Among the entries that follow, count the lines with the word "width" and report the number by itself.
##### Provided records
ZrPb2O2Se2 (I4/mmm, No. 139), +3% uniaxial strain along [110] by SOGGA => harmonic average of the effective mass of holes over crystal directions 0.267 m0, strain energy E_s 10.82 meV/atom, longitudinal stress in uniaxial tension (+) or compression (−) 5.836 GPa
Zr2Ti2S7Se (P3m1, No. 156) by r2SCAN+D3(BJ) => median of the energy distribution of optical transitions 2.739 eV
KAsS3 (Immm) by DFT-PBEsol => V/N 26.6 Å^3/atom
YBaSe2F (P4/mmm, No. 123) by DFT (LDA) => elastic Debye temperature θ_D 292.0 K
Ta2W3Ti2 (R-3m) by HISS => V/N 16.4 Å^3/atom
Hf4Si2CN (P-3m1, No. 164) by MS1 => theoretical VBM–CBM gap 0.00 eV
Pd2CrO6 (C2/m, No. 12), spins alternating (110) planes by r2SCAN+rVV10 => maximum site-projected spin moment 2.066 μB, ΔE vs. ferromagnetic start 44.49 meV per Cr atom
lead-tin yellow type I (Pb2SnO4) (I4/mmm, No. 139), on the lattice of Ba2SnO4 by DD-RSH-CAM => theoretical minimum direct band gap 3.635 eV
RuNb7 (I4/mmm, No. 139) by LDA (VWN) => near-Fermi-level density of states (DOS, window half-width ≈ 0.2 eV) 0.819 states/eV per atom
Co3PdPt2 (P3m1, No. 156) by DFT-PBEsol => near-Fermi-level density of states (DOS, window half-width ≈ 0.2 eV) 0.964 states/eV per atom, spin polarization near the Fermi level -60.00 %, VRH shear modulus G 107.4 GPa, VRH Young's modulus 280.8 GPa, elastic stiffness constant C11 432.9 GPa, elastic stiffness constant C12 167.8 GPa
C6H8B2O4 (P-1, No. 2), -1.2% biaxial strain in the (010) plane by HSE06+D3 => distance from boron to the furthest atom in its first coordination sphere 1.558 Å, ε_zz (z normal to the (010) plane) 1.561 %
Ir8ReMn (P4/m, No. 83), spins 120° spiral by BLYP => maximum site-projected spin moment 3.081 μB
##########
[Your solution]
2